• REQUIRED ACTION:
Every line that contains the word "hybrid" is to be copied from the listing.

• DATASET ENTRIES:
Estimates, from a fitted model

For each compound: ML-estimated volume per atom [Å³]; ML-estimated thermal conductivity [W/(m K)]; ML-estimated energy of formation [eV/atom]; ML-estimated hardness [GPa]; ML-estimated bulk modulus K [GPa]
Ag6Fe4F15 is 13.49, 1.37, -1.87, 1.62, 68
Nd₂MnS₆Ge₂O is 21.3, 1.30, -1.56, 3.42, 65
rhombohedral YAu₃Al₇ (R3̄c) is 17.66, 20.9, -0.50, 6.9, 110
Na₂Sc₃N₂₄ is 13.93, 3.17, 0.03, 2.15, 31.1
CsK2Ge17 is 24.1, 7.0, -0.09, 3.51, 49.8
NaLi₆TaO₆ is 9.58, 2.31, -2.43, 4.87, 92
tetragonal SrHo₂ZnO₅ (P4/mbm) is 13.15, 2.08, -3.29, 8.4, 137
CuP₂Ca₂O₈ is 13.00, 3.34, -2.76, 6.8, 74
CsRb(BrO₃)₂ is 19.32, 0.86, -0.77, 1.33, 17.1
Te₂CuS₂O₆F₆ is 14.60, 1.36, -1.60, 2.74, 22.5
Na₂LiGaH₆ is 10.68, 2.20, -0.20, 2.56, 23.9
orthorhombic PI₅ (Pbcm) is 41.4, 0.81, -0.08, 0.67, 8.9
Zn₃Sm₂TeO₅ is 15.53, 2.24, -2.46, 5.2, 106
Ca₃FeScSe₆ is 24.0, 1.11, -1.72, 2.66, 54
LuCuMo2O8 is 13.11, 2.07, -2.24, 5.5, 100
Ga₂LaSi₂ is 21.2, 29.3, -0.51, 4.93, 80
CsZr₂As₃O₁₂ is 16.12, 3.28, -2.38, 5.3, 55
orthorhombic Ba₂NiB₁₀ (Pbam) is 11.39, 18.7, -0.39, 24.2, 135
Ce₃BN is 21.3, 8.7, -0.85, 5.1, 74
CrO0.5S1.5F2 is 15.72, 1.91, -1.80, 3.35, 27.8
CoCd₇S₆I₅ is 28.1, 0.80, -0.68, 1.18, 30.0
SmGeClO₃ is 15.97, 2.91, -2.76, 4.47, 99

| compound | symmetry | theory | remark | result |
|---|---|---|---|---|
| BaAgP(10-10)/SnSe2(0001) stack | - | ML-r2SCAN+rVV10 with HSE06 band edges | - | ΔEv (film relative to the substrate) 1.17 eV |
| amorphous magnesium-nitrogen-hydrogen (43 at.% Mg, 51 at.% N and 6 at.% H, mass density 2.849 g cm⁻³) | - | ML-r2SCAN+rVV10 | a learned potential made the glass | energy of formation from the elements -0.80 eV per atom |
| amorphous (Ti0.62Si0.31Zr0.07)O2 | - | ML-r2SCAN+rVV10 | a learned potential made the glass | energy of formation from the elements -3.19 eV per atom |
| amorphous Si0.558N0.442:H (14 at.% H, mass density 3.112 g cm⁻³) | - | ML-r2SCAN+rVV10 | a learned potential made the glass | energy of formation from the elements -0.55 eV per atom |
| Br5ClLa2 | #6 | ML-r2SCAN+rVV10 | - | mh* 2.16 m_e |
| amorphous Si86Ti14 oxynitride with 19% N | - | ML-r2SCAN+rVV10 | a learned potential made the glass | energy of formation from the elements -2.57 eV per atom |
| NiO8S2Tl | #12 | ML-r2SCAN+U | - | heat of formation -1.41 eV per atom |
| SrSnO3/CaZrO3 interface grown on LaInO3(001) | - | an ML model of a dielectric-dependent hybrid + SOC | this method failed a lab check | ΔEv (first layer relative to the second layer) -0.17 eV |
{"compound": "Be2GeSb4Si", "space_group": "I-4", "method": "ML-HSE06", "predicted direct gap E_g^dir [eV]": 1.00}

ML-r2SCAN meta-GGA gives Ba2SrGe6 (Immm) an estimated band gap of 0.00 eV.
ML-r2SCAN+rVV10 with HSE06 band edges predicts that Re(0001)/1L-antimonene (remark: this method failed a lab check) has an electron barrier of 0.76 eV.
ML-r2SCAN meta-GGA predicts that La in an hcp Co matrix (T = 800 K) has a free energy of segregation to grain boundaries of -1.80 eV.
ML-HSE06+SOC predicts that the interface of Cd₀.₈₇₅Hg₀.₁₂₅S with In₀.₀₆₂₅Ga₀.₉₃₇₅As₀.₃₁₂₅Sb₀.₆₈₇₅, pseudomorphic on InAs(001) (remark: this method failed a lab check) has a hole barrier from the first layer into the second of -1.56 eV.
ML-HSE06+SOC gives the interface of AlP with In₀.₆₂₅Al₀.₀₆₂₅Ga₀.₃₁₂₅As₀.₆₂₅P₀.₃₇₅, pseudomorphic on In₀.₂₅Ga₀.₇₅As(110) (remark: this method failed a lab check) a hole barrier from the first layer into the second of -0.71 eV.
ML-r2SCAN meta-GGA gives a (111)-oriented AuSb₅ surface (Cmmm) a surface energy of 0.33 J/m2.
ML-r2SCAN+rVV10 gives Bi2InTe2BrCl4 (C2/c) a hole mass of 0.87 m_e.
ML-r2SCAN meta-GGA gives WTa₈Ti₇C₁₆ (P-1) a plasma frequency of 5.29 eV.
ML-r2SCAN meta-GGA gives Sc₂Si₃ (Pmmn) a phonon-limited resistivity at 300 K of 25.6 μΩ cm.
ML-r2SCAN meta-GGA gives Co₄Th₂In (I-42d) a shear modulus of 30.3 GPa.
ML-TASK predicts that AlY₂N₃ (C2/c) has an estimated band gap of 3.00 eV.
ML-r2SCAN+rVV10 predicts that Fm-3m RbF(100) deposited on Fm-3m CeO₂(110) (remark: this method failed a lab check) has a work of separation of 0.78 J/m².
ML-r2SCAN meta-GGA predicts that HgPdS2 (C2/c) (at 300 K) has an isotopically pure lattice thermal conductivity of 3.01 W/(m K).
ML-r2SCAN+rVV10 with HSE06 band edges predicts that R-3m RbDyS₂(0001) on I-42d AgAlTe₂(101) (remark: 4f levels left out) has a valence offset (film less substrate) of 1.44 eV.
ML-r2SCAN meta-GGA predicts that lanthanum phosphate (LaPO₄) (C2/c) has a static dielectric constant of 13.0.
ML-r2SCAN meta-GGA predicts that FeGe on top of 3C-SiC(001) has an interface energy of 2.20 J/m².
an ML model of the study of adsorption in HSE06+D4 (starting from r2SCAN's structures) gives a (001)-oriented Zn₂ZrU surface (P2₁/m) an adsorption energy of O by HSE06+D4 of -2.53 eV.
ML-r2SCAN meta-GGA predicts that S in Cu at 700 K has a free energy of segregation to grain boundaries of -0.96 eV.
ML-r2SCAN meta-GGA gives ZnMgSeTe (P-3m1) (at 300 K) an isotopically pure lattice thermal conductivity of 4.8 W/(m K).
ML-DD-r2SCANH with spin-orbit coupling gives Ti₂Sr₃O₇ (I4/mmm) an estimated band gap of 4.12 eV.
ML-r2SCAN+rVV10 with HSE06 band edges gives P4₂/nmc HfO₂(100) on I-42d ZnSnSb₂(110) a valence offset (film less substrate) of -3.97 eV.
ML-r2SCAN meta-GGA predicts that amorphous Ta52Ti19Sc16Si13 oxide (remark: a learned potential made the glass) has a formation energy of -2.99 eV/atom.
ML-r2SCAN0 gives NbLa₁₂Sb₃O₂₈ (C2/m) an estimated band gap of 5.77 eV.
ML-HSE06+SOC gives the interface of GaN with In₀.₁₂₅Al₀.₇₅Ga₀.₁₂₅N, pseudomorphic on Al₀.₇₅Ga₀.₂₅N(0001) (remark: this method failed a lab check) an electron barrier from the first layer into the second of 0.43 eV.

| compound | symmetry | case | theory | diffusion energy barrier [eV] |
|---|---|---|---|---|
| palladium oxide (PdO) | P4<sub>2</sub>/m, tetragonal | Pd diffusing interstitially, ion charge: 2, path: the easiest | ML-r2SCAN on a learned potential's paths | 0.50 |
| AgClHgS | Pmma, orthorhombic | migration of the Ag vacancy, ion charge: 1, path: the easiest | ML-r2SCAN+rVV10 on a learned potential's paths | 0.20 |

At the ML-r2SCAN+rVV10 with HSE06 band edges level, a Ta(110) coating on Sr2TiO4(001) (K2NiF4 structure) shows an electron barrier of -0.3 eV. At the ML-r2SCAN+rVV10 with HSE06 band edges level, a TiN(001) coating on CaCO3(10−14) (calcite structure) shows an electron barrier of 2.2 eV. At the ML-r2SCAN+rVV10 with HSE06 band edges level, Ga(010) on C(111) (diamond structure) shows an electron barrier of 3.9 eV. According to ML-r2SCAN+rVV10 with HSE06 band edges, Ti(0001) on HfSiO4(101) (zircon structure) has an electron barrier of 2.5 eV. At the ML-r2SCAN+rVV10 with HSE06 band edges level, an Ir(111) coating on AlPO4(10−12) (berlinite structure) shows an electron barrier of 3.4 eV. According to ML-r2SCAN+rVV10 with HSE06 band edges, a Pt(001) coating on KTaO3(110) (cubic perovskite structure) has an electron barrier of 0.3 eV. At the ML-r2SCAN+rVV10 with HSE06 band edges level, a Sn(100) coating on MgTiO3(10−14) (ilmenite structure) shows an electron barrier of 1.0 eV. According to ML-r2SCAN+rVV10 with HSE06 band edges, Pd(111) on Y2Si2O7(110) (thortveitite structure) has an electron barrier of 3.1 eV. According to ML-r2SCAN+rVV10 with HSE06 band edges, a Cr(110) coating on BaSO4(100) (baryte structure) has an electron barrier of 2.9 eV. According to ML-r2SCAN+rVV10 with HSE06 band edges, Co(0001) on Y2SiO5(001) (X2 oxyorthosilicate structure) has an electron barrier of 3.2 eV. At the ML-r2SCAN+rVV10 with HSE06 band edges level, an Ag(111) coating on LaOBr(001) (matlockite structure) shows an electron barrier of 1.4 eV. At the ML-r2SCAN+rVV10 with HSE06 band edges level, a TiAl(101) coating on PbO(001) (litharge structure) shows an electron barrier of 0.6 eV. At the ML-r2SCAN+rVV10 with HSE06 band edges level, Cu(001) on Li2O(111) (antifluorite structure) shows an electron barrier of 4.6 eV. According to ML-r2SCAN+rVV10 with HSE06 band edges, an Os(0001) coating on SrMoO4(112) (scheelite structure) has an electron barrier of 1.2 eV. According to ML-r2SCAN+rVV10 with HSE06 band edges, a Cu3Au(111) coating on ZrO2-terminated BaZrO3(001) (cubic perovskite structure) has an electron barrier of 1.9 eV. At the ML-r2SCAN+rVV10 with HSE06 band edges level, a TiN(001) coating on BaO-terminated BaZrO3(001) (cubic perovskite structure) shows an electron barrier of 0.6 eV. According to ML-r2SCAN+rVV10 with HSE06 band edges, a Ti(0001) coating on ZrO2(210) (polar orthorhombic hafnia structure) has an electron barrier of 1.0 eV. At the ML-r2SCAN+rVV10 with HSE06 band edges level, a CuAu(101) coating on Sr2TiO4(001) (K2NiF4 structure) shows an electron barrier of 1.2 eV. At the ML-r2SCAN+rVV10 with HSE06 band edges level, a Fe(110) coating on SnO2(101) (rutile structure) shows an electron barrier of -0.2 eV. According to ML-r2SCAN+rVV10 with HSE06 band edges, an In(101) coating on Y2Si2O7(110) (thortveitite structure) has an electron barrier of 2.2 eV. At the ML-r2SCAN+rVV10 with HSE06 band edges level, a Cu(001) coating on YTaO4(010) (M′-fergusonite structure) shows an electron barrier of 1.0 eV. According to ML-r2SCAN+rVV10 with HSE06 band edges, a TiN(001) coating on Al2O3(0001) (corundum structure) has an electron barrier of 3.7 eV. According to ML-r2SCAN+rVV10 with HSE06 band edges, a Fe(110) coating on KCl(001) (rock salt structure) has an electron barrier of 2.3 eV.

{"formula": "NpSnS₄", "sg": "C2/m", "xc": "ML-hybrid DFT (HSE06)", "predicted E_g (direct) [eV]": 1.3}
{"formula": "Ni₃Se₂(101̄1) (R32) on a BaSrTi₂O₆(110) (I4mm) [perovskite (100)] substrate", "xc": "ML-r2SCAN+rVV10 with HSE06 band edges", "remark": "this method failed a lab check", "p-type Schottky barrier [eV]": 2.7}
{"formula": "HoOCl", "sg": "P4/nmm", "case": "at 300 K", "xc": "ML-DFT (r2SCAN)", "lattice thermal conductivity including grain-boundary scattering (100 nm grains) [W m-1 K-1]": 4.1}
{"formula": "amorphous 57.6HfO₂·29.4SiO₂·13Nb₂O₅", "xc": "ML-r2SCAN+rVV10", "remark": "a learned potential made the glass", "⟨CN_cation⟩": 5.5}
{"formula": "Sm₃Cu₂Ir₃", "sg": "Cmcm", "xc": "ML-DFT (r2SCAN)", "mass density [g/cm3]": 12}
{"formula": "Cs₁₃Ca₆Ce₂Cl₃₃", "sg": "I4₁/acd", "xc": "ML-r2SCAN+rVV10", "hydrostatic pressure coefficient of the energy gap [meV/GPa]": 11}
{"formula": "Cu₄Zr₃SiO₁₂", "sg": "Pmm2", "xc": "ML-r2SCAN+rVV10", "bulk modulus (K) [GPa]": 139}
{"formula": "YCaSi₂", "sg": "Pmc2₁", "xc": "ML-DFT (r2SCAN)", "solar absorptance of an opaque sample [%]": 56}
{"formula": "a-Si₀.₇₆B₀.₂₄O₀.₇₇N₀.₇₄", "xc": "ML-r2SCAN with HSE06's shift", "remark": "a learned potential made the glass; this method failed a lab check", "refractive index (633 nm)": 1.73}
{"formula": "Cs₃Ti₂Br₉", "sg": "Cmc2₁", "xc": "ML-r2SCAN+U+rVV10", "m*_DOS (electrons) [m_0]": 6}
{"formula": "BaAg2GeF8", "sg": "P2/m", "case": "(101) surface, from the bulk band edges", "xc": "ML-DFT (r2SCAN)", "EA [eV]": 3.9}
{"formula": "Cu6TiGeSe8", "sg": "F-43m", "xc": "ML-DFT (r2SCAN)", "F_vib(50 K) [meV atom⁻¹]": 27}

Properties predicted by machine learning for known or invented materials (not simulated directly).

AgGaO2 (space group R-3m) by ML-r2SCAN => mh (∥ ab) 1.15 m0
K6O6U (space group R-3, rhombohedral) by ML-r²SCAN+rVV10 => mh (∥ ab) 9.8 m0
At2Zn (space group P6_3mc, hexagonal) by ML-r²SCAN+rVV10 => mh (∥ ab) 0.78 m0
S8Sr3V2 (space group I4_1, tetragonal) by ML-r²SCAN+rVV10 => mh (∥ ab) 1.20 m0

Estimates, from a fitted model

# ML-estimated static permittivity; ML-estimated volume per atom [Å^3]; ML-estimated enthalpy of formation ΔH_f [eV/atom]; ML-estimated electronic permittivity
ZrRe2O9 | 12.4 16.6 -2.17 3.8
WGd$_3$O$_6$Br$_3$ | 17.1 16.5 -2.94 4.6
Na$_{0.05}$K$_{0.95}$NO$_3$ | 4.77 15.5 -1.03 2.1
ErCo2O5 [Pbam] | 15.4 10.6 -2.10 6.4
Ca2TbAsO6 | 14.6 12.9 -3.03 3.5
C$_{12}$H$_4$Cl$_2$I$_2$O$_2$S$_4$ | 4.75 16.5 0.06 3.9
BeAlGeHO5 | 7.1 9.1 -2.52 2.9
Na3Sm(VO4)2 | 10.0 14.2 -2.68 3.3
InNdS$_3$ | 21.0 22 -1.55 7.6
Mg$_{0.82}$Zn$_{0.18}$SiN$_2$ | 9.4 10.7 -1.34 4.0
Mg$_4$Sb$_2$O$_9$ | 9.1 10.8 -2.50 3.2
LuYO$_3$ | 16.9 14.0 -3.92 3.7
AgSr0.8Zn0.2AsO4 | 10.7 14.3 -1.79 3.3
Nb$_2$CaSr$_3$O$_9$ [P-3m1] | 37.5 13.9 -3.25 4.2
FeCu2TaO6 | 22.8 10.9 -1.82 5.6
In$_3$O$_{12}$ScSmTb$_3$ | 16.6 13.6 -3.11 3.9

Learned estimates of DFT results for possibly hypothetical materials (not simulated directly):

Task: estimate the ML-r²SCAN result for Sr$_3$Al$_2$SbO$_9$ (P-3m1, No. 164).
Answer: wavelength of the dip in reflectivity 639 nm

Task: estimate the ML-r2SCAN+U shifted to the HSE06 gap result for Mg$_3$Ca$_2$O$_8$ (Cmmm, No. 65).
Answer: refractive-index anisotropy at 589 nm 0.13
Estimates, from a fitted model

# ML-estimated fundamental band gap [electron-volts]; ML-estimated highest phonon frequency [meV]; ML-estimated Debye temperature [kelvins]; ML-estimated melting point [kelvins]
ZnYRbSe₃ 2.52 30 199 1438
ScLiSe₂ 2.17 40 302 1605
Ti₀.₈Cr₀.₂S₃ 0.88 67 286 1020
C₁₄H₁₂ZnN₈S₂ 2.85 400 261 521
tetragonal CeGe₃.₂Si₀.₈Mn₂O₁₂ (P4/nbm) 3.00 120 444 1481
BaGa₀.₂₃Sc₀.₇₇O₂ 3.57 77 363 1994
TiBa₂GeO₆ 3.33 93 483 1862
cubic Sb₀.₄₄Ga₀.₁₂Al₀.₈₈As₀.₅₆ (F4̄3m) 1.56 47 330 1385
Bi₁.₉₅Sb₀.₀₅S₃ 1.27 37 192 1017
IrPbNb 0.85 23 250 1695
Y3SiAgSe7 2.10 51 243 1452
Ag₂BaSiS₄ 2.40 64 223 1276
hexagonal Al₀.₉Mn₀.₁N (P6₃mc) 5.06 100 831 2380
Tl0.9K0.1S2 1.90 56 153 673
Sr4Se3O4 1.95 73 263 1364
Hf0.92MgZr0.08Sb2Pd2 0.41 30 265 1427
Mg₀.₂₆Zn₀.₇₄O 3.83 73 461 2132
MgHgO2 3.24 84 281 1520
AgC0.85B0.15N 3.84 310 172 557
KSbAs2Se6 1.49 36 155 711
KYTe₁.₉₆Se₀.₀₄O₆ 3.75 98 264 1201
Cd0.9Mg0.1Se 1.97 33 184 1399
SnBa₄As₄Te₂S₁₀ 1.60 50 208 1036
magnesium germanium phosphide 2.08 50 400 1318
FeCrGd₂S₆ 0.70 46 316 1569
monoclinic La₂Li₃P₃O₁₂ (C2/c) 7.70 130 501 1509
tetragonal Sr₂SiS₄ (I4̄2m) 3.92 68 274 1570
cobaltic oxide 1.51 84 619 1777
Pb₆Cd₄SeO₁₂ 2.89 80 206 1073
Sc1.4Bi0.6S3 1.39 47 304 1542
RbTe₂Fe 0.58 29 151 1035
Al₂V₄O₁₃ 2.82 130 476 1199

• SOLUTION TO THIS TASK:
| SrSnO3/CaZrO3 interface grown on LaInO3(001) | - | an ML model of a dielectric-dependent hybrid + SOC | this method failed a lab check | ΔEv (first layer relative to the second layer) -0.17 eV |
{"formula": "NpSnS₄", "sg": "C2/m", "xc": "ML-hybrid DFT (HSE06)", "predicted E_g (direct) [eV]": 1.3}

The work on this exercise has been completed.